Required action :: Look below for the line that has "r2SCAN 4.26 \\". Set down the lines from there through the line that has "Zn$_2$SnO$_4$ & Pnma, #62", exactly as written.

Records for the exercise ::
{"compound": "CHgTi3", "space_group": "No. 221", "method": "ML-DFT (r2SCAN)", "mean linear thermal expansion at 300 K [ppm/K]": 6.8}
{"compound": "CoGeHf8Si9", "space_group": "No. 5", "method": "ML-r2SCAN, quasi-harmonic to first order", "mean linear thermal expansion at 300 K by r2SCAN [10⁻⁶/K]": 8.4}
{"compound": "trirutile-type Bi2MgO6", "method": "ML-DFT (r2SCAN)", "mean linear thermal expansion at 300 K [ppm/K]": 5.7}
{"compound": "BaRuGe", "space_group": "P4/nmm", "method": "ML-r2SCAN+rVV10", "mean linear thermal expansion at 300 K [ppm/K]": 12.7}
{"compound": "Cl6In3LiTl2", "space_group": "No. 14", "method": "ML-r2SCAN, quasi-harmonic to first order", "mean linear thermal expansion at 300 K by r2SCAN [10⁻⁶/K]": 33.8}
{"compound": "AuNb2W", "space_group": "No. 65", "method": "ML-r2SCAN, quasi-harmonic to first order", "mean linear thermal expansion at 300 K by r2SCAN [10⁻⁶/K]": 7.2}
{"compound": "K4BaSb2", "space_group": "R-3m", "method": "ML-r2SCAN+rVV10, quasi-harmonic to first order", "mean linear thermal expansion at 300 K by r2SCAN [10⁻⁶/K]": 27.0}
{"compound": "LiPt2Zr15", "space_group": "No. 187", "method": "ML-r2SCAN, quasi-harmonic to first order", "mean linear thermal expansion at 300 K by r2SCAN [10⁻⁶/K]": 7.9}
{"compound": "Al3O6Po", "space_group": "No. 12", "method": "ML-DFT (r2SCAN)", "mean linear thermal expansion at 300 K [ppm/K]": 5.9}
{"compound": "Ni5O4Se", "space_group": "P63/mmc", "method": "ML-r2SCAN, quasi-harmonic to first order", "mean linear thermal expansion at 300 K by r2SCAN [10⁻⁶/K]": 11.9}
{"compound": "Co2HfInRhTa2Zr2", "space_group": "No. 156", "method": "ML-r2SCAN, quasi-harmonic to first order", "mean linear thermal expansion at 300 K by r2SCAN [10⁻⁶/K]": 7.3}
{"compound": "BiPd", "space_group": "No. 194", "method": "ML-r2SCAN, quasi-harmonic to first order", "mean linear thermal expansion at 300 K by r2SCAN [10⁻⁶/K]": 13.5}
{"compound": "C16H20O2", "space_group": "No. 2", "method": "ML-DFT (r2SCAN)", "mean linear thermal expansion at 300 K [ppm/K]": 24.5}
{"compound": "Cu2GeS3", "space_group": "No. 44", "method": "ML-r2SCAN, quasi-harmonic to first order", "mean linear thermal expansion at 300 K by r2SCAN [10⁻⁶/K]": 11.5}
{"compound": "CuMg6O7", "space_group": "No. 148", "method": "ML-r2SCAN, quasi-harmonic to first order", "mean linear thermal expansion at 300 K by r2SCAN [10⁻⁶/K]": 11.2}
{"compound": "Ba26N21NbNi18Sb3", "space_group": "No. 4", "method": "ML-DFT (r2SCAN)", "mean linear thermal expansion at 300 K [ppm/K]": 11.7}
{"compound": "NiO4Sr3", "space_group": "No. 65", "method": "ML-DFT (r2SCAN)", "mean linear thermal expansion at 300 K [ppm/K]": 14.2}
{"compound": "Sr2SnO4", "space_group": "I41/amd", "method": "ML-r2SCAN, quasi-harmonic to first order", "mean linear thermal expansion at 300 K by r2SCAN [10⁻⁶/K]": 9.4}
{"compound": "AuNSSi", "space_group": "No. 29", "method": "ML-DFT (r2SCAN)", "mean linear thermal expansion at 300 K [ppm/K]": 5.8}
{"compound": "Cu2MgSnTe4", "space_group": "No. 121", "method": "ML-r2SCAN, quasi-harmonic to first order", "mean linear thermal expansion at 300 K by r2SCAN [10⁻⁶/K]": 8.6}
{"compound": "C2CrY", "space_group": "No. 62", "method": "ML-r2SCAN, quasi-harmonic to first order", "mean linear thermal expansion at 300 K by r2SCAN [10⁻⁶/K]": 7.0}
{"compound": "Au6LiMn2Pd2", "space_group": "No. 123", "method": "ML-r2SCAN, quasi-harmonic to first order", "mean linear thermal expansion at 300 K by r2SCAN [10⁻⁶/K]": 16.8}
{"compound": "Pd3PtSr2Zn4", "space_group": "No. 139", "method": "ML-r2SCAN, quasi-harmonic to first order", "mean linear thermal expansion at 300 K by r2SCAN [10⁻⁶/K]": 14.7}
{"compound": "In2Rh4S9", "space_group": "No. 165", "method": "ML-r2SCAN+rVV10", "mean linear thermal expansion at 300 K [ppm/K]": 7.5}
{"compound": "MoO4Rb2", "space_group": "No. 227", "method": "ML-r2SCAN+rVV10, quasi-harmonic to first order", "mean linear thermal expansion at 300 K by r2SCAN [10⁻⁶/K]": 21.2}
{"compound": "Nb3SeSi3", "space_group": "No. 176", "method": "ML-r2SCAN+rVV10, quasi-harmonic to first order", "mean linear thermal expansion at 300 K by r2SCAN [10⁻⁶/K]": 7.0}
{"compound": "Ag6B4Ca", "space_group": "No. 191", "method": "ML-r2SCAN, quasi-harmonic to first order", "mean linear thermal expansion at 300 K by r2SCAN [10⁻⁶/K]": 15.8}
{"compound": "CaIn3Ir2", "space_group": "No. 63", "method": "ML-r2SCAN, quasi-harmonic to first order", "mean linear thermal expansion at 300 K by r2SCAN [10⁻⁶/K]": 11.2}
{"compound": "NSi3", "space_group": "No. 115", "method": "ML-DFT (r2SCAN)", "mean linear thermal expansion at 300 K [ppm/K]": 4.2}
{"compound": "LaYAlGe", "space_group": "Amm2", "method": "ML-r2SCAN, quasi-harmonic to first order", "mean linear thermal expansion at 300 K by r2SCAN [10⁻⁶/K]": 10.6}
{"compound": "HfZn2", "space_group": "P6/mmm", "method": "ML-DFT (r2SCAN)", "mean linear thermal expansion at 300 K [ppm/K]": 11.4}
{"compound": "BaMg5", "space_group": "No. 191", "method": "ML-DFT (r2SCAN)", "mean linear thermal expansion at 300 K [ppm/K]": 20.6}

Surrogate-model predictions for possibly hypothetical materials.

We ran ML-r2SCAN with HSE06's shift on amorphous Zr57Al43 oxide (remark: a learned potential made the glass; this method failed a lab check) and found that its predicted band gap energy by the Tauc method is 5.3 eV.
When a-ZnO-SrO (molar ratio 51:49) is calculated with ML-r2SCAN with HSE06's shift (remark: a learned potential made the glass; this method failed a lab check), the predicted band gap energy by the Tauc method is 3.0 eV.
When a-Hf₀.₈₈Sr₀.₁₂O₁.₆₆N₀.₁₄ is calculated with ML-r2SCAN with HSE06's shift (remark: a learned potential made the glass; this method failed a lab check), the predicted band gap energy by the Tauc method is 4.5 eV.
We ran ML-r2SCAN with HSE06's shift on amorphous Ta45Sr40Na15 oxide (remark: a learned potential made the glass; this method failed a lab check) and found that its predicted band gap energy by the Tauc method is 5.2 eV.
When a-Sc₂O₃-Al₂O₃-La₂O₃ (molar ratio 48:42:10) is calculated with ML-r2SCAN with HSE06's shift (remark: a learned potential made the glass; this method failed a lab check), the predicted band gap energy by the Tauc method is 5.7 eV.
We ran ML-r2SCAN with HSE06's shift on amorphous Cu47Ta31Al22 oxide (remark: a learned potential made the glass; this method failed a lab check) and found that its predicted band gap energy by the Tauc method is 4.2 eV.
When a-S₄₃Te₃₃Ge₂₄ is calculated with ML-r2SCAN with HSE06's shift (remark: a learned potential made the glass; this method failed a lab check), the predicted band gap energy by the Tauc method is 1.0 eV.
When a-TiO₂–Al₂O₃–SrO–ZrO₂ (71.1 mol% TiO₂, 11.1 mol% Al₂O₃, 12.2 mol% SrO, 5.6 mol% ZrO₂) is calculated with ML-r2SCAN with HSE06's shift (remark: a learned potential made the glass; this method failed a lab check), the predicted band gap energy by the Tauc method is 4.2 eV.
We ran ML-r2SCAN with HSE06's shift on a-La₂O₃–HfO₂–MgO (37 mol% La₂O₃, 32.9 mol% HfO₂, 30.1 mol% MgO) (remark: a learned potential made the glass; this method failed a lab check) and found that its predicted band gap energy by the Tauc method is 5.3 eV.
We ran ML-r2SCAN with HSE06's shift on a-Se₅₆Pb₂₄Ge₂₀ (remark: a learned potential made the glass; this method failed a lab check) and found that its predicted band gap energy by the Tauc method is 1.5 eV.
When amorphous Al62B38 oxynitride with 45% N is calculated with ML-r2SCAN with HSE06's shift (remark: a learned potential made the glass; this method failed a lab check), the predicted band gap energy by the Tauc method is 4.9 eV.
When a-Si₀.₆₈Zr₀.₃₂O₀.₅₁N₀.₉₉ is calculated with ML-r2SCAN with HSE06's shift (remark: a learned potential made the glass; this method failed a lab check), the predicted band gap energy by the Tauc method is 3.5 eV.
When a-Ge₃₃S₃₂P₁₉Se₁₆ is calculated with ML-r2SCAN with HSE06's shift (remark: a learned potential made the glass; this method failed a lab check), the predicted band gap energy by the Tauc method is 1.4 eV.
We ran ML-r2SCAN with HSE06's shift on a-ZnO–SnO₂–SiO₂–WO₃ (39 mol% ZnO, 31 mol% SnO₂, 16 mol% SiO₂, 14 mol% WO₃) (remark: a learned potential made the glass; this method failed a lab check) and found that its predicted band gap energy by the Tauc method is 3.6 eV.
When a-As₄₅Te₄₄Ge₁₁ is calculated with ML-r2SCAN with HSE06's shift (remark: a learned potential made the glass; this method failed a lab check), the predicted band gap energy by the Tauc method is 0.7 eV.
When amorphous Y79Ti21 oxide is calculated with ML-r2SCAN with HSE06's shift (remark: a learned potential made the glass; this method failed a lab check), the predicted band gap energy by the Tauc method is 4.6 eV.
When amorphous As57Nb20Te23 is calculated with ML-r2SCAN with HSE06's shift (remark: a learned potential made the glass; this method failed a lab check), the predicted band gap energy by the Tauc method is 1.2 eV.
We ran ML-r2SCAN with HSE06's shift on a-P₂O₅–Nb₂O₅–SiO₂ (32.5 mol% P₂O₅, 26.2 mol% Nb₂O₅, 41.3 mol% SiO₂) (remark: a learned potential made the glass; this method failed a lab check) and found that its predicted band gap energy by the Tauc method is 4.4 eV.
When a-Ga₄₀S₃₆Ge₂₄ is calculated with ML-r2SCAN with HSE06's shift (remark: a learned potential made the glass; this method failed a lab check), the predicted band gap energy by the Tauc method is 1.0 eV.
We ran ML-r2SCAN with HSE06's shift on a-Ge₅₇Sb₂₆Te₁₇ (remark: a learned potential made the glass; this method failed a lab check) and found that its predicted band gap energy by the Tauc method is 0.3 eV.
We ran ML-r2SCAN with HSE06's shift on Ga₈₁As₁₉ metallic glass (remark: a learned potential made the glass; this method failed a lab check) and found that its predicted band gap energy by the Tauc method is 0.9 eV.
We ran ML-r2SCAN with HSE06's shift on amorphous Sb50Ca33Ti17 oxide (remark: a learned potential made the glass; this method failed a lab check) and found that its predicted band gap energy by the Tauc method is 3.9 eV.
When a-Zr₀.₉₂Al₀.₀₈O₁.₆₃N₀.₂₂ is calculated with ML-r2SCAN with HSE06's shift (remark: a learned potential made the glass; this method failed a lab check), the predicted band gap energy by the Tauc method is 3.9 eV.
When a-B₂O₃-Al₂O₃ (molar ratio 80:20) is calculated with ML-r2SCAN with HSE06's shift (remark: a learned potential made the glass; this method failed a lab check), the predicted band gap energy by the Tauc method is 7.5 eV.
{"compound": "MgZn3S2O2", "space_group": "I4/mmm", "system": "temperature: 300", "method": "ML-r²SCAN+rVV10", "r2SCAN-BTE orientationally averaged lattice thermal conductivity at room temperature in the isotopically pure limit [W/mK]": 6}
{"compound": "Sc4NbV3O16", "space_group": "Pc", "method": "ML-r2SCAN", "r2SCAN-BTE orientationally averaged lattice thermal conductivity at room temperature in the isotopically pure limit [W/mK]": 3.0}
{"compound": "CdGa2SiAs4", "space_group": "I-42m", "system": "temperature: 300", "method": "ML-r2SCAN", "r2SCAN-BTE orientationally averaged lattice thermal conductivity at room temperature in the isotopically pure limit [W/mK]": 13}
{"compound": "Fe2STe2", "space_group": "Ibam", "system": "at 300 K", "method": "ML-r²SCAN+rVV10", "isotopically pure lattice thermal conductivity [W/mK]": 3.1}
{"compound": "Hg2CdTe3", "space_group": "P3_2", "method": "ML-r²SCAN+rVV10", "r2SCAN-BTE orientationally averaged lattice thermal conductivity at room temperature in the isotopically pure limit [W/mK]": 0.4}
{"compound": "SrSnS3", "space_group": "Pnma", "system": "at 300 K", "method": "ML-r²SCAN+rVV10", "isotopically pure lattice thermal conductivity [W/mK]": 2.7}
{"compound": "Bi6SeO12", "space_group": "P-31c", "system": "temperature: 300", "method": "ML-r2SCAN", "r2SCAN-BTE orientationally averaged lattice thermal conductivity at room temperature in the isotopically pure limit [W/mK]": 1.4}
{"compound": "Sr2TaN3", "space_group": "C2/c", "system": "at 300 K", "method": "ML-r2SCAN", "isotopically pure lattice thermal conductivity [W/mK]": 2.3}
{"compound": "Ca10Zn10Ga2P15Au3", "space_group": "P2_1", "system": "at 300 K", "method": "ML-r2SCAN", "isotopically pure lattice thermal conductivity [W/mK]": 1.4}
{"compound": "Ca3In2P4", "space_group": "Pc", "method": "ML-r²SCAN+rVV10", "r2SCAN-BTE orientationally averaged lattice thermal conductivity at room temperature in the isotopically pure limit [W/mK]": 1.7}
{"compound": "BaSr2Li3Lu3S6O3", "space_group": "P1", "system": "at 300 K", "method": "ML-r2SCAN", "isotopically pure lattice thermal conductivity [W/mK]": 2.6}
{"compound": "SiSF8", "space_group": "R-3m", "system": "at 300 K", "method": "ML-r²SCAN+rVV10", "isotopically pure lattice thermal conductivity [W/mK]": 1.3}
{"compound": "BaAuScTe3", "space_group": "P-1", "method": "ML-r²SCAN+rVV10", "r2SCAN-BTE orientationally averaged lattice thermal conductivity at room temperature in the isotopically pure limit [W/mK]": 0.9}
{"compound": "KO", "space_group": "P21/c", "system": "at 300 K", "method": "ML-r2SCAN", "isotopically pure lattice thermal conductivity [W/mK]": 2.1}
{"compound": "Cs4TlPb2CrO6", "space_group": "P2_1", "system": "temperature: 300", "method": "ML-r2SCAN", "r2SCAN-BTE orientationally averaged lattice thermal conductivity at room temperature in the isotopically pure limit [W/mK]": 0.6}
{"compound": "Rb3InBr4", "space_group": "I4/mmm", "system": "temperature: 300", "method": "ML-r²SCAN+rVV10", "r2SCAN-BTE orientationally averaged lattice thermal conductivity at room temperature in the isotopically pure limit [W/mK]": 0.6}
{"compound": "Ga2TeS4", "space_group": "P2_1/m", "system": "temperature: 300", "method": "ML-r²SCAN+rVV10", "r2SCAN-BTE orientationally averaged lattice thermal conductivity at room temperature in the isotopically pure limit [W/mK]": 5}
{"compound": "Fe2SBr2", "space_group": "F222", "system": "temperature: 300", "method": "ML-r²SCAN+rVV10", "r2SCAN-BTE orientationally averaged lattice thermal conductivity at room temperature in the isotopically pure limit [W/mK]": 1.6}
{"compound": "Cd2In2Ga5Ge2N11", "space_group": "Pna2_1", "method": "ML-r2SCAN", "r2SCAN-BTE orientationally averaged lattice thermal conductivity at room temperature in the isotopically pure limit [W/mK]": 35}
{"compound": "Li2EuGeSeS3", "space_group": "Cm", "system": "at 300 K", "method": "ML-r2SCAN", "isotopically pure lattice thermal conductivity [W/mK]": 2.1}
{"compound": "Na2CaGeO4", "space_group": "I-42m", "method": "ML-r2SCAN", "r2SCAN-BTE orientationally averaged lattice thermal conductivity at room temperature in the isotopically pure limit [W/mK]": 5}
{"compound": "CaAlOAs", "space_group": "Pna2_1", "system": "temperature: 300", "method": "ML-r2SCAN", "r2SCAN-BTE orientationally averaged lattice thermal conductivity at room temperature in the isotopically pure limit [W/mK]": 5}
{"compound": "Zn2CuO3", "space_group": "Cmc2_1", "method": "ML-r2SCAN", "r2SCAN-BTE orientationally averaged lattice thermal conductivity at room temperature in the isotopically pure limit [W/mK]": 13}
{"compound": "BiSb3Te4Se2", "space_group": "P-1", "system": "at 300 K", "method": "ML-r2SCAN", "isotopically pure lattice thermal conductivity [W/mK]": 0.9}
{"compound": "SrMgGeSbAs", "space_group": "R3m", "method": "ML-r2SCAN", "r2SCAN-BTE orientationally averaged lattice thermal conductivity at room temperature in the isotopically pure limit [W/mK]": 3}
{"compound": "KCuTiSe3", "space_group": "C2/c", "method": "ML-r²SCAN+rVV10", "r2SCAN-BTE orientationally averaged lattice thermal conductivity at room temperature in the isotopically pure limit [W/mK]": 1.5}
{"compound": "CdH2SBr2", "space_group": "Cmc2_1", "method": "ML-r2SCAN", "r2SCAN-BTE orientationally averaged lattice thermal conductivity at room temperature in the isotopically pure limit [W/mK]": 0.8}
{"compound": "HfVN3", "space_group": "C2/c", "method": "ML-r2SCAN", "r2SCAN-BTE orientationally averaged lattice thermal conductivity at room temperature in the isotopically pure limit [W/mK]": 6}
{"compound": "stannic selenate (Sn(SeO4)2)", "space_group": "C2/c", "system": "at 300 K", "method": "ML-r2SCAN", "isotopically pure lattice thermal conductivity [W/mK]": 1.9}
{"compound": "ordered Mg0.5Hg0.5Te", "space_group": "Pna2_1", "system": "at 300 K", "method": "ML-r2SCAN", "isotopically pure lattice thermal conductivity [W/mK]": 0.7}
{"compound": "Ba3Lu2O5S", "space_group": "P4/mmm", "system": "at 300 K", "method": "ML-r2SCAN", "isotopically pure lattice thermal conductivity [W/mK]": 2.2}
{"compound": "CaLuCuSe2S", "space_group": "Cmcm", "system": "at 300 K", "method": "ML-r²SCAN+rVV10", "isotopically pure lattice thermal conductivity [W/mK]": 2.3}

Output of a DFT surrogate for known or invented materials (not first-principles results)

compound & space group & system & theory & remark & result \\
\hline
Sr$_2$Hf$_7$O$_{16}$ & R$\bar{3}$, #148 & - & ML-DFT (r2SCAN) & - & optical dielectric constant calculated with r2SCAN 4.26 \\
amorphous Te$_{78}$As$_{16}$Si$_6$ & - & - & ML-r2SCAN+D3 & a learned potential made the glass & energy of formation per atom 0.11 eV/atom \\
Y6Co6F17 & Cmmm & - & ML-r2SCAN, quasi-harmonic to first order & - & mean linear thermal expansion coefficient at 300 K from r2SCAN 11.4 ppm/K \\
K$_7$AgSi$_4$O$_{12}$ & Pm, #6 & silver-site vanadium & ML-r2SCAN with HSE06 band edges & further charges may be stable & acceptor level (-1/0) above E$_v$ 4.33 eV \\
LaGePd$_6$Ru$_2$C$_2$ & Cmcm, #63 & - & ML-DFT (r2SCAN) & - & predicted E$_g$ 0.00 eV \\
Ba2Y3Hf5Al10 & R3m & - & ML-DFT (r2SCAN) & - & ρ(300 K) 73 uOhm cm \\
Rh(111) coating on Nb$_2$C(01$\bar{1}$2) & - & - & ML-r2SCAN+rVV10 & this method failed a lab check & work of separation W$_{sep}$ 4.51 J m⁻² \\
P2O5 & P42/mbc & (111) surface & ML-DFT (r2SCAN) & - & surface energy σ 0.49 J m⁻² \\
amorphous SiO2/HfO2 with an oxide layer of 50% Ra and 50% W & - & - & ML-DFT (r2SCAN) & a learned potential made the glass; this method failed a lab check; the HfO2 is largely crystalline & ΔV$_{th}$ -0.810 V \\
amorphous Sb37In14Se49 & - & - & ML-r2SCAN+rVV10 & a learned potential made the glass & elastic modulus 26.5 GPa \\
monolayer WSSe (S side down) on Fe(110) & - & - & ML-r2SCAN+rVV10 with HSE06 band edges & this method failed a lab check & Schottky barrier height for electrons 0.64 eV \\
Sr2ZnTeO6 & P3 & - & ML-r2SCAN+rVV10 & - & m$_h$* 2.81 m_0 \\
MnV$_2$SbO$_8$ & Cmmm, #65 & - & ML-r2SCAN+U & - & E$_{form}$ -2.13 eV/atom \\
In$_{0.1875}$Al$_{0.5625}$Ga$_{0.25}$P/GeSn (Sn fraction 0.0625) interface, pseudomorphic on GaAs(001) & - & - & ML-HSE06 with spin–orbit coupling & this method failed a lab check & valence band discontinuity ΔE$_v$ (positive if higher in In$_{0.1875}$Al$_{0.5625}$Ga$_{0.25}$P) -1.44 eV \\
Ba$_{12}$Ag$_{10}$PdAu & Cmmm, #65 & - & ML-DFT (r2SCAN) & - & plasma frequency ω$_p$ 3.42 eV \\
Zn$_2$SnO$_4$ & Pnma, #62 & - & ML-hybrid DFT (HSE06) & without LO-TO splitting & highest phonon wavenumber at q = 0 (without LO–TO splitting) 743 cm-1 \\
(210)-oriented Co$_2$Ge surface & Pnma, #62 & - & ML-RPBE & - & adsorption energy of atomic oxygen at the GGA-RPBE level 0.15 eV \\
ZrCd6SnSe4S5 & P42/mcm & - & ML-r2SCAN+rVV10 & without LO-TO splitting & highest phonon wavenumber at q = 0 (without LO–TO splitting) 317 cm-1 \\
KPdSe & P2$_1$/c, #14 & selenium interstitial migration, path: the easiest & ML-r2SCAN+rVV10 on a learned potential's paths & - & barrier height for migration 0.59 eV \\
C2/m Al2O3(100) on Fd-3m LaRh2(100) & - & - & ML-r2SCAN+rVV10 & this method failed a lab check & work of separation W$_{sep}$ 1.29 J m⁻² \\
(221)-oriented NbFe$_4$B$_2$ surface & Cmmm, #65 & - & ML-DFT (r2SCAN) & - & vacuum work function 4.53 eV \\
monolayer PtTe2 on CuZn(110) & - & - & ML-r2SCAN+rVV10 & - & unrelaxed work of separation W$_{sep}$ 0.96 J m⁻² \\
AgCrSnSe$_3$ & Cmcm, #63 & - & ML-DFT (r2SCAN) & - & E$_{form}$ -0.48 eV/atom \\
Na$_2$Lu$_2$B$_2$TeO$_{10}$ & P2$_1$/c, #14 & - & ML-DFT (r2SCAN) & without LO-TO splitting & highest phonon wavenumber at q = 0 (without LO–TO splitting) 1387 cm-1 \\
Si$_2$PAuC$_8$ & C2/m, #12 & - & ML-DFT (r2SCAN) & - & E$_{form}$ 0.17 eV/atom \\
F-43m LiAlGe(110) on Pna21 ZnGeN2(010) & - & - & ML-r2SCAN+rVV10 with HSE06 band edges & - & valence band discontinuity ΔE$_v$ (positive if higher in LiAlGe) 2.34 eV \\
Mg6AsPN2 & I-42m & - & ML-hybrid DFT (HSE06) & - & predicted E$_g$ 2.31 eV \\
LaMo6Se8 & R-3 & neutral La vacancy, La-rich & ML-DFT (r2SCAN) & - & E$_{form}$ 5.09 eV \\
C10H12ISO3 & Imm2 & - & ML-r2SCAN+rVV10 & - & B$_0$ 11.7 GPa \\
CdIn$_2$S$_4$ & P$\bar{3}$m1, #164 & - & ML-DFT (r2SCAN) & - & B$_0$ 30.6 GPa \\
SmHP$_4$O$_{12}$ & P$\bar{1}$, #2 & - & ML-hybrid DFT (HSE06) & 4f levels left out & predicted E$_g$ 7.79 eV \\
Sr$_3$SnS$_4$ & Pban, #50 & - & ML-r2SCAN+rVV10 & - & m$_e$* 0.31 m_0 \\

Written reply ::
Sr$_2$Hf$_7$O$_{16}$ & R$\bar{3}$, #148 & - & ML-DFT (r2SCAN) & - & optical dielectric constant calculated with r2SCAN 4.26 \\
amorphous Te$_{78}$As$_{16}$Si$_6$ & - & - & ML-r2SCAN+D3 & a learned potential made the glass & energy of formation per atom 0.11 eV/atom \\
Y6Co6F17 & Cmmm & - & ML-r2SCAN, quasi-harmonic to first order & - & mean linear thermal expansion coefficient at 300 K from r2SCAN 11.4 ppm/K \\
K$_7$AgSi$_4$O$_{12}$ & Pm, #6 & silver-site vanadium & ML-r2SCAN with HSE06 band edges & further charges may be stable & acceptor level (-1/0) above E$_v$ 4.33 eV \\
LaGePd$_6$Ru$_2$C$_2$ & Cmcm, #63 & - & ML-DFT (r2SCAN) & - & predicted E$_g$ 0.00 eV \\
Ba2Y3Hf5Al10 & R3m & - & ML-DFT (r2SCAN) & - & ρ(300 K) 73 uOhm cm \\
Rh(111) coating on Nb$_2$C(01$\bar{1}$2) & - & - & ML-r2SCAN+rVV10 & this method failed a lab check & work of separation W$_{sep}$ 4.51 J m⁻² \\
P2O5 & P42/mbc & (111) surface & ML-DFT (r2SCAN) & - & surface energy σ 0.49 J m⁻² \\
amorphous SiO2/HfO2 with an oxide layer of 50% Ra and 50% W & - & - & ML-DFT (r2SCAN) & a learned potential made the glass; this method failed a lab check; the HfO2 is largely crystalline & ΔV$_{th}$ -0.810 V \\
amorphous Sb37In14Se49 & - & - & ML-r2SCAN+rVV10 & a learned potential made the glass & elastic modulus 26.5 GPa \\
monolayer WSSe (S side down) on Fe(110) & - & - & ML-r2SCAN+rVV10 with HSE06 band edges & this method failed a lab check & Schottky barrier height for electrons 0.64 eV \\
Sr2ZnTeO6 & P3 & - & ML-r2SCAN+rVV10 & - & m$_h$* 2.81 m_0 \\
MnV$_2$SbO$_8$ & Cmmm, #65 & - & ML-r2SCAN+U & - & E$_{form}$ -2.13 eV/atom \\
In$_{0.1875}$Al$_{0.5625}$Ga$_{0.25}$P/GeSn (Sn fraction 0.0625) interface, pseudomorphic on GaAs(001) & - & - & ML-HSE06 with spin–orbit coupling & this method failed a lab check & valence band discontinuity ΔE$_v$ (positive if higher in In$_{0.1875}$Al$_{0.5625}$Ga$_{0.25}$P) -1.44 eV \\
Ba$_{12}$Ag$_{10}$PdAu & Cmmm, #65 & - & ML-DFT (r2SCAN) & - & plasma frequency ω$_p$ 3.42 eV \\
Zn$_2$SnO$_4$ & Pnma, #62 & - & ML-hybrid DFT (HSE06) & without LO-TO splitting & highest phonon wavenumber at q = 0 (without LO–TO splitting) 743 cm-1 \\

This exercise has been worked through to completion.